» **What the task asks**:
Go through the entries below and tally the lines holding "theory"; please reply with the number only.

Saved entries:
######

Simulation summary

compound & space group & case & method & remark & result \\
\hline
an O vacancy near the interface of amorphous HfO2 on amorphous In2O3 & - & 0.7 Å into the amorphous HfO2 from interface 2, total charge +1, reaction: H in the O vacancy → the vacancy + H on a nearby anion & r2SCAN + harmonic transition-state theory & one path at one site in one model; may include a change elsewhere in the stack; only H's modes are counted; no tunnelling; not checked against measurements & forward kinetic isotope effect, kH/kD, at 125 °C 2.0; forward kinetic isotope effect, kH/kD, at 400 °C 1.6 \\
low-density amorphous structure of InGaZnO₄ at 5.24 grams per cubic centimetre & - & Ga atom (neighbours O at 1.84, 1.87, 1.92, 2.07 and 2.09 Å; nearest metal Ga at 3.08 Å; 2.52 Å from the defect) at interstitial H (charge +1; as a hydroxyl; nearest metals Ga at 2.4 Å, Ga at 2.5 Å, Ga at 2.5 Å, Ga at 2.6 Å and Zn at 2.8 Å) & DFT-r2SCAN & not checked against measurements; a learned potential made the glass; without the cell's charged background, about 0.2 eV higher per unit of positive charge; with the core hole its sign may differ & Ga 1s binding energy shift in the initial-state approximation, relative to the Ga mean in the pristine film 0.62 eV; initial-state Ga 1s core-level binding energy shift relative to the same atom in the defect-free structure 0.45 eV \\
wurtzite AlN & - & carbon replacing nitrogen complexed with oxygen replacing nitrogen, most stable geometry for each charge state & DD-r2SCAN & the pair may not be bound; not checked against measurements & charge-state +2 relaxation volume, Fermi level pinned to the valence band edge 4.2 Å3; charge-state +2 relaxation volume, Fermi level pinned to the conduction band edge 18.3 Å3; strain derivative of the defect formation energy, dE_f/dε, for biaxial tension in the (001) plane, q = +2, EF at the VBM 74 meV/%; rate of change of the formation energy with uniaxial-stress tensile strain along [100], q = +2, Fermi energy at the valence band edge, lowest value over orientations 2 meV/%; maximum strain derivative of the defect formation energy over orientations, uniaxial tension along [100], charge state +2, Fermi level at the VBM 66 meV/% \\
quartz (O₂Si) & No. 154 & aluminum replacing silicon complexed with carbon replacing oxygen, charge +1, C1 symmetry, atom: the defect's C, with 1 O, 1 Si and 1 Al as neighbours & DFT-r2SCAN & - & single-atom spring constant k_max along the stiffest direction with all other atoms clamped 59.0 eV/Å²; on-site force constant along the intermediate principal axis (all other atoms fixed) 23.6 eV/Å²; self-force constant along the softest principal axis with the rest of the lattice frozen 11.3 eV/Å² \\
MgO & No. 225 & hydrogen at an interstitial site complexed with hydrogen at an interstitial site, charge -1, spin 1/2, about D2h symmetry, nucleus: Mg with 1 H at 2.04 Å and 6 O at 2.04 to 2.19 Å, 2.04 Å from the atom with the most spin, mean of 4 alike & DFT-HSE06 & this charge is never the stable one; the isotropic part lacks core polarization & smallest-magnitude principal value of the ²⁵Mg hyperfine tensor -1.06 MHz; ²⁵Mg HFC principal component Aii (middle in magnitude) -1.12 MHz; largest-magnitude ²⁵Mg A-tensor eigenvalue -3.62 MHz \\
gas-phase dissociation P(NMe2)⁺ → P + NMe2⁺ & - & - & ωB97M-V//ωB97X-D3(BJ) & not checked against measurements; a ground state's spin is unsure; the ion is taken intact, though it has a lower isomer & 0 K dissociation energy 4.94 eV \\
Be/Ta co-substituted rutile TiO₂ (1 Be and 2 Ta per 16 f.u., each replacing one Ti) & - & lowest-energy configuration found, relaxed to zero stress, space group Cm & DFT-PBEsol & not checked against measurements; the rutile cell is partly reconstructed; the rutile cell can't hold a distortion that may lower it & lowest optical phonon frequency ω(Γ) for the 48-atom cell with no LO-TO correction 60 cm⁻¹; highest optical phonon frequency at q = 0 (48-atom cell, no non-analytical correction) 894 cm⁻¹ \\
crystalline Ru(C₁₁H₁₆N)₂ & - & molecular crystal, space group P21212, 2 formula units per primitive cell, hypothetical packing copied from the Fe analogue & PBE0-D4//rev-vdW-DF2 & the same calculation in rev-vdW-DF2 missed its lab check on differences between like compounds & static sublimation energy without vibrational contributions 110.3 kJ mol⁻¹; enthalpy of sublimation at 298 K, estimated as the static sublimation energy minus 2RT 105.4 kJ mol⁻¹; ΔE_disp (D4 part of the static sublimation energy) 129.4 kJ mol⁻¹ \\
gas-phase reaction Al(C2H5)2Cl → AlH(C2H5)Cl + C2H4 & - & - & optB88-vdW//PBE0-D3(BJ) & the same calculation in ωB97M-V missed its lab check & molar enthalpy of reaction at 298 K 114.4 kJ mol⁻¹ \\
β-phase Si₃N₄(0001) covered by 6.0 OH and 6.0 NH per nm² & - & reaction O-H* + HfCp2Me2 → O-Hf(C5H5)2Me* + CH4 (HfCp2Me2 = bis(cyclopentadienyl)dimethylhafnium), supercell area of 1.50 nm² & rev-vdW-DF2//r2SCAN+rVV10 & not checked against measurements; the slab has a lower form & energy of the adsorbed products relative to the separated reactants -2.44 eV; reaction energy between isolated reactants and isolated products -2.28 eV; gaseous product desorption energy 0.16 eV \\
the gas-phase reaction InMe2(vinyl) → InHMe2 + C2H2 & - & - & r2SCAN-D4//PBE0-D3(BJ) & not checked against measurements & enthalpy of activation at 298 K (one step) 200.1 kJ mol⁻¹ \\
reaction Rh(chd)* + O* → Rh(cyclo[CH2CHCHCHCHCH])* + OH* on Rh(211) & - & chd: 1,3-cyclohexadiene & rev-vdW-DF2 & - & r(C···H) of the scissile bond in the transition structure 1.34 angstrom; H-O bond length in the transition state (forming bond) 1.26 angstrom; transition-state imaginary-mode wavenumber with immobile slab atoms, sign dropped 1417 cm⁻¹; total net Bader charge of the adsorbed species in the TS geometry -0.37 e; zero-point energy contribution to the forward activation barrier -0.09 eV \\
wurtzite-type ZnO with beryllium substituted on 25% of the cation sites & - & stress-free, Zn₃₆Be₁₂O₄₈ SQS supercell, one configuration & DFT-PBEsol & not checked against measurements; functionals disagree widely & kt^2 4.8 % \\
aqueous cleavage of the B-N bond of B(OH)2-NHBH2 (a cluster model of boron nitride) by HF with H3O⁺ & - & associative mechanism, 3 additional explicit waters, preformed etchant complex at 1 mol/L & DLPNO-CCSD(T)/CBS//B3LYP-D4 plus ωB97M-V/SMD solvation & this method missed its lab check & ΔG of the reactant complex vs. separated reactants (25 °C) 21.7 kJ mol⁻¹; free energy of TS1 (B–F formation with H transfer) relative to the isolated reactants at 25 °C 65.3 kJ mol⁻¹; Gibbs energy change from the separated reactants to the first intermediate (adduct) at 25 °C 42.4 kJ mol⁻¹; Gibbs free energy change from the separated reactants to the second intermediate, an adduct, at 25 °C 17.1 kJ mol⁻¹; Gibbs free energy of TS3 (H transfer) relative to the separated reactants at 25 °C 51.6 kJ mol⁻¹; G_rel of the 3rd intermediate (adduct, T = 25 °C, zero at isolated reactants) 29.0 kJ mol⁻¹ \\
RuO₄ on unpassivated RuO₂(110) & - & intact molecule, surface coverage 0.85 nm^-2 & r2SCAN+rVV10 & the slab's magnetism is unchecked; the slab's magnetism is probably much exaggerated & adsorption-induced deformation energy of the surface 0.33 eV; deformation energy of the adsorbate 0.63 eV; adsorbate-slab interaction energy, excluding deformation energies -3.73 eV; adsorption energy contribution from nonlocal vdW correlation -0.44 eV; ZPE change on adsorption 0.00 eV; highest harmonic vibrational frequency of the adsorbate 945 cm⁻¹ \\
gas-phase dissociative electron attachment e⁻ + HiPr-fmd → (CH3)2CHNCHNH⁻ + iPr & - & parent molecule: N,N'-diisopropylformamidine & B2GP-PLYP-D3(BJ)//ωB97X-D3(BJ) & not checked against measurements & thermodynamic threshold energy at 0 K 1.48 eV \\
fluorine loss from adsorbed SiCl₂F₂ (SiCl₂F₂* → SiCl₂F* + F*) on the Si/Ti-terminated C54-TiSi₂(131) slab with bulk axes a < b < c & - & - & RPBE//rev-vdW-DF2 & DFT didn't follow the whole path & forward barrier Ea,fwd, referenced to the adsorbed reactant 0.44 eV; transition-state energy relative to the gas-phase reactant 0.46 eV \\
CH₄ adsorbed on the nitrogen-terminated (101̄1) face of epsilon-phase TaN & - & - & r2SCAN+rVV10//rev-vdW-DF2 & the same calculation in rev-vdW-DF2 missed its lab check & Ead (negative = bound) -0.54 eV \\
Si(110) surface with each topmost Si atom bonded to one H atom & - & etch step (*Si)(*SiH)2SiH + HF(g) + H2O(g) → (*SiH)2SiHF + *SiH + H2O(g) (HF breaking the Si-Si back bond, with H2O as the proton's relay), in-plane cell area of 1.25 nm² & r2SCAN+rVV10 & not checked against measurements & E_coads (both molecules before reaction, negative when bound) -0.71 eV; ΔE_rxn with reactants and products at infinite separation -0.65 eV; energy of the separated products relative to the separated reactants for the best site found -0.70 eV; reaction energy from separated reactants to adsorbed products -0.88 eV; E_des of the gaseous product 0.23 eV \\
hydroxylated monoclinic HfO₂(1̄11) surface with terminal and bridging OH densities of 2.3 and 2.3 nm⁻², respectively & - & reaction O-H* + Hf(OiPr)4 → O-Hf(OiPr)3* + iPrOH (first ligand exchange), surface supercell of 1.31 nm² & r2SCAN+rVV10 & - & ΔZPE‡ (transition state minus adsorbed state) -0.10 eV; ZPE(TS) − ZPE(separated reactants) -0.08 eV; zero-point vibrational energy (ZPVE) correction to the adsorption energy of the reactant before it reacts 0.02 eV; ZPE correction to the reaction energy, separated reactants → separated products 0.03 eV \\
4H-CSi & - & nitrogen replacing carbon complexed with a vacancy on the silicon sublattice, most stable geometry for each charge state & DFT-r2SCAN & its two charges lie on unlike sites or axes; not checked against measurements & (0/-) thermodynamic transition level above the valence band edge 1.09 eV; dε(0/-1)/dP, referenced to the VBM -2 meV/GPa; pressure coefficient of the depth of the (0/-1) charge transition level below the conduction band edge 4 meV/GPa \\
SiCO glass without hydrogen (carbon content 9 at.%, represented by Si₄₂C₁₀O₆₄) & - & reaction Si-C + HF → Si-F + H-C of one molecule with one Si-C bond, at one 1.98 Å bond picked for a low product, with the attacked Si bonded to 3 O and 1 C, and the leaving C to 4 Si at angles of 108°, 108° and 120° to the bond & transition-state theory on r2SCAN+rVV10 & not checked against measurements; the glass is a bond-switching model; may be several orders of magnitude too high; no tunnelling or back reaction & log10(k/s⁻¹) at 25 °C, with the molecule already next to the bond -20.9; common logarithm of the rate per bond in s⁻¹ at sorption equilibrium with 1 bar of gas at 25 °C -20.9 \\
SiF₂ on the bare iridium (111) surface & - & intact molecule, surface coverage 0.98 nm^-2 & rev-vdW-DF2 & - & shortest interfacial Si-Ir bond, adsorbate Si to substrate Ir 2.35 angstrom \\
AlMe3 adsorbed on Si0.5Ge0.5(100), with OH on each dimer's Si and H on its Ge, on alternate sides of the row & - & coverage 0.82 per nm², intact & r2SCAN+rVV10 & one random arrangement of the alloy; at best metastable, as a reacted form is lower in r2SCAN+rVV10 & adsorption-induced deformation energy of the surface 0.14 eV; deformation energy of the adsorbate 0.25 eV; adsorbate-slab interaction energy, excluding deformation energies -1.81 eV; adsorption energy contribution from nonlocal vdW correlation -0.32 eV \\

######

» **Exercise response**:
2